**PROBLEM:** From the data below, retype exactly the lines starting with the one that contains "C -6.121 1.748 16.958" and ending with the one that contains "C -13.797 0.991 19.544", both included.

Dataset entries

Relaxed structures: P-62m TaN(10-11) on R-3m Ti5Al2C3(0001)

3 cells of TaN(10-11) on 11 of Ti5Al2C3(0001), with [1-210] along [10-10]; the film is strained by +4.8% and +2.1% in the plane and −1.7% along its normal. The learned potential PET-MAD placed the film on the substrate, for up to three pairs of terminations. DFT then relaxed up to 6 Å on each side of the interface, with the rest of the substrate held and the rest of the film rigid, and the same atoms of each slab alone.

The interface (22 Al, 33 C, 45 N, 45 Ta and 55 Ti atoms), relaxed in r2SCAN+rVV10:
200
Lattice="0 5.3017 0 -16.8352 -2.6509 0 0 0 40.32" pbc="T T F"
Al -15.299 -1.769 6.805
Al -12.238 -1.769 6.805
Al -16.83 0.882 6.805
Al -13.769 0.882 6.805
Al -10.708 0.882 6.805
Al -7.647 0.882 6.805
Al -4.586 0.882 6.805
Al -1.525 0.882 6.805
Al -9.177 3.532 6.805
Al -6.116 3.533 6.805
Al -3.056 3.533 6.805
Ti -15.304 -0.001 9.034
Ti -12.243 0 9.034
Ti -9.182 0 9.034
Ti -6.121 0 9.034
Ti -3.06 0 9.034
Ti -13.773 2.65 9.034
Ti -10.712 2.65 9.034
Ti -7.652 2.65 9.034
Ti -4.59 2.65 9.034
Ti -1.53 2.65 9.034
Ti 0.001 5.301 9.034
C -13.773 -0.884 10.195
C -10.712 -0.884 10.195
C -7.651 -0.884 10.195
C -15.304 1.766 10.195
C -12.243 1.766 10.195
C -9.182 1.766 10.195
C -6.121 1.766 10.195
C -3.06 1.766 10.195
C 0.001 1.766 10.195
C -4.59 4.417 10.195
C -1.53 4.417 10.195
Ti -15.304 -1.768 11.338
Ti -12.243 -1.768 11.338
Ti -13.773 0.883 11.338
Ti -10.713 0.883 11.338
Ti -7.652 0.883 11.338
Ti -4.591 0.883 11.338
Ti -1.53 0.883 11.338
Ti -9.182 3.534 11.338
Ti -6.121 3.534 11.338
Ti -3.06 3.534 11.338
Ti 0.001 3.534 11.338
Al -15.305 0 13.587
Al -12.244 0 13.587
Al -9.183 0 13.587
Al -6.122 0 13.587
Al -3.061 0 13.587
Al 0 0 13.587
Al -13.774 2.651 13.587
Al -10.713 2.651 13.587
Al -7.652 2.651 13.587
Al -4.591 2.651 13.587
Al -1.531 2.651 13.587
Ti -15.305 -1.767 15.871
Ti -12.244 -1.767 15.871
Ti -13.774 0.884 15.871
Ti -10.713 0.884 15.871
Ti -7.652 0.884 15.871
Ti -4.591 0.884 15.871
Ti -1.531 0.884 15.871
Ti -9.183 3.534 15.871
Ti -6.122 3.534 15.871
Ti -3.061 3.534 15.871
Ti 0 3.534 15.871
C -13.776 -0.863 16.948
C -10.714 -0.876 16.942
C -7.648 -0.899 16.949
C -15.305 1.789 16.946
C -12.245 1.783 16.939
C -9.176 1.762 16.949
C -3.068 1.759 16.949
C 0.001 1.783 16.938
C -1.535 4.423 16.949
C -6.121 1.748 16.958
C -4.594 4.404 16.957
Ti -12.239 0.036 18.217
Ti -9.177 -0.028 18.25
Ti -3.07 -0.018 18.239
Ti -0.004 0.033 18.224
Ti -15.299 0.06 18.241
Ti -7.646 2.612 18.233
Ti -13.783 2.7 18.244
Ti -10.704 2.657 18.227
Ti -1.545 2.65 18.23
Ti -6.114 -0.053 18.277
Ti -4.602 2.61 18.289
C -15.31 -1.693 19.542
C -12.227 -1.702 19.509
C -7.668 0.801 19.538
C -10.723 0.889 19.488
C -1.529 0.888 19.48
C -16.801 0.956 19.5
C -13.797 0.991 19.544
C -9.191 3.5 19.514
C -6.12 3.455 19.529
C -3.056 3.473 19.546
C -4.583 0.825 19.594
Ti -12.226 1.847 20.534
Ti -0.01 1.872 20.544
Ti -7.646 -1.055 20.627
Ti -13.751 -0.753 20.597
Ti -10.735 -0.841 20.628
Ti -9.184 1.741 20.601
Ti -1.534 4.417 20.57
Ti -6.218 1.668 20.657
Ti -2.98 1.653 20.669
Ti -15.375 1.945 20.715
Ti -4.512 4.375 20.669
N -2.727 -0.246 22.1
N -7.962 2.356 22.106
N -13.75 -0.556 22.51
Ta -11.983 0.491 22.892
Ta -0.797 0.596 22.856
Ta -6.293 3.368 22.928
N -9.771 -0.093 23.069
N -15.389 2.461 23.126
N -4.142 2.671 23.128
Ta -9.67 3.202 23.142
Ta -15.346 0.433 23.191
Ta -4.169 0.632 23.233
Ta -7.648 0.598 23.505
Ta -13.263 3.066 23.535
Ta -2.115 3.205 23.494
N -11.243 2.14 24.098
N -0.078 2.131 24.124
N -5.675 -0.401 24.174
N -0.979 4.764 24.622
N -12.152 -0.572 24.68
N -6.539 2.168 24.663
Ta -15.871 -2.183 25.12
Ta -10.232 0.515 25.126
Ta -4.626 3.205 25.168
N -8.111 -0.027 25.53
N -2.501 2.609 25.54
Ta -13.69 0.482 25.594
Ta -2.486 0.538 25.557
N -13.723 2.544 25.552
Ta -8.088 3.203 25.553
Ta -11.555 3.156 25.942
Ta -0.359 3.167 25.936
Ta -5.973 0.573 25.967
N -15.255 -0.532 26.478
N -4.02 -0.49 26.492
N -9.63 2.149 26.471
N -10.504 -0.515 27.015
N -16.128 2.125 27.017
N -4.892 2.15 27.033
Ta -14.201 -2.126 27.538
Ta -8.592 0.539 27.542
Ta -2.967 3.192 27.549
N -6.461 -0.072 27.941
Ta -12.039 0.522 27.938
Ta -0.815 0.522 27.938
N -12.072 2.578 27.941
N -0.849 2.578 27.941
Ta -6.427 3.173 27.938
Ta -15.514 0.526 28.345
Ta -4.291 0.526 28.345
Ta -9.903 3.177 28.345
N -13.569 -0.5 28.867
N -7.957 2.151 28.867
N -2.345 4.802 28.867
N -8.845 -0.506 29.413
N -14.457 2.145 29.413
N -3.233 2.145 29.413
Ta -6.933 0.52 29.964
Ta -12.545 3.171 29.964
Ta -1.321 3.171 29.964
Ta -15.961 -2.113 30.343
N -15.995 -0.052 30.334
N -4.772 -0.052 30.334
Ta -10.35 0.538 30.343
N -10.383 2.599 30.334
Ta -4.738 3.189 30.343
Ta -13.847 0.535 30.744
Ta -2.623 0.535 30.744
Ta -8.235 3.186 30.744
N -11.925 -0.504 31.233
N -6.313 2.147 31.233
N -0.701 4.798 31.233
N -7.225 -0.447 31.884
N -12.836 2.204 31.884
N -1.613 2.204 31.884
Ta -16.323 0.488 32.332
Ta -5.099 0.488 32.332
Ta -10.711 3.139 32.332
Ta -14.508 -2.118 32.69
Ta -8.896 0.533 32.69
Ta -3.284 3.184 32.69
N -14.229 -0.13 32.783
N -3.006 -0.13 32.783
N -8.618 2.521 32.783
Ta -12.042 0.496 32.958
Ta -0.818 0.495 32.958
Ta -6.43 3.146 32.958
N -10.412 -0.482 33.553
N -16.024 2.169 33.553
N -4.801 2.169 33.553

The strained slab of P-62m TaN(10-11) alone (45 N and 45 Ta atoms), relaxed in r2SCAN+rVV10:
90
Lattice="0 5.3017 0 -16.8352 -2.6509 0 0 0 25.6" pbc="T T F"
N -13.691 -0.495 7.227
N -8.08 2.156 7.227
N -2.468 4.807 7.227
Ta -12.054 0.487 7.768
Ta -0.831 0.487 7.768
Ta -6.442 3.138 7.768
N -9.808 -0.133 8.021
N -15.42 2.518 8.021
N -4.196 2.518 8.021
Ta -15.203 0.515 8.079
Ta -3.98 0.515 8.079
Ta -9.592 3.166 8.079
Ta -7.719 0.466 8.389
Ta -13.331 3.117 8.389
Ta -2.107 3.117 8.389
N -5.632 -0.488 8.912
N -11.244 2.163 8.912
N -0.02 2.163 8.912
N -12.16 -0.524 9.515
N -6.549 2.127 9.515
N -0.937 4.778 9.515
Ta -15.857 -2.139 10.004
Ta -10.245 0.512 10.004
Ta -4.633 3.162 10.004
N -8.092 -0.065 10.412
Ta -13.704 0.523 10.433
Ta -2.481 0.523 10.433
N -13.704 2.586 10.412
N -2.481 2.586 10.412
Ta -8.093 3.174 10.433
Ta -5.948 0.511 10.791
Ta -11.559 3.162 10.791
Ta -0.336 3.162 10.791
N -15.249 -0.522 11.346
N -4.025 -0.522 11.346
N -9.637 2.128 11.346
N -10.506 -0.527 11.88
N -16.118 2.124 11.88
N -4.895 2.124 11.88
Ta -14.192 -2.131 12.404
Ta -8.58 0.52 12.404
Ta -2.969 3.171 12.404
N -6.453 -0.086 12.8
Ta -12.031 0.509 12.798
Ta -0.808 0.508 12.798
N -12.065 2.565 12.8
N -0.842 2.565 12.8
Ta -6.42 3.159 12.798
Ta -15.507 0.512 13.204
Ta -4.284 0.512 13.204
Ta -9.895 3.163 13.204
N -13.561 -0.513 13.727
N -7.949 2.137 13.727
N -2.338 4.788 13.727
N -8.838 -0.519 14.272
N -14.449 2.131 14.272
N -3.226 2.131 14.272
Ta -6.926 0.507 14.824
Ta -12.537 3.158 14.824
Ta -1.314 3.158 14.824
Ta -15.954 -2.127 15.203
N -15.988 -0.065 15.193
N -4.764 -0.065 15.193
Ta -10.342 0.524 15.203
N -10.376 2.586 15.193
Ta -4.731 3.175 15.203
Ta -13.839 0.521 15.604
Ta -2.616 0.521 15.604
Ta -8.228 3.172 15.604
N -11.918 -0.518 16.093
N -6.306 2.133 16.093
N -0.694 4.784 16.093
N -7.217 -0.46 16.744
N -12.829 2.191 16.744
N -1.606 2.191 16.744
Ta -16.315 0.474 17.192
Ta -5.092 0.474 17.192
Ta -10.704 3.125 17.192
Ta -14.501 -2.132 17.549
Ta -8.889 0.519 17.549
Ta -3.277 3.17 17.549
N -14.222 -0.144 17.643
N -2.998 -0.144 17.643
N -8.61 2.507 17.643
Ta -12.034 0.482 17.818
Ta -0.811 0.482 17.818
Ta -6.422 3.133 17.818
N -10.405 -0.495 18.413
N -16.017 2.155 18.413
N -4.793 2.155 18.413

**RESPONSE TO THE TASK:**
C -6.121 1.748 16.958
C -4.594 4.404 16.957
Ti -12.239 0.036 18.217
Ti -9.177 -0.028 18.25
Ti -3.07 -0.018 18.239
Ti -0.004 0.033 18.224
Ti -15.299 0.06 18.241
Ti -7.646 2.612 18.233
Ti -13.783 2.7 18.244
Ti -10.704 2.657 18.227
Ti -1.545 2.65 18.23
Ti -6.114 -0.053 18.277
Ti -4.602 2.61 18.289
C -15.31 -1.693 19.542
C -12.227 -1.702 19.509
C -7.668 0.801 19.538
C -10.723 0.889 19.488
C -1.529 0.888 19.48
C -16.801 0.956 19.5
C -13.797 0.991 19.544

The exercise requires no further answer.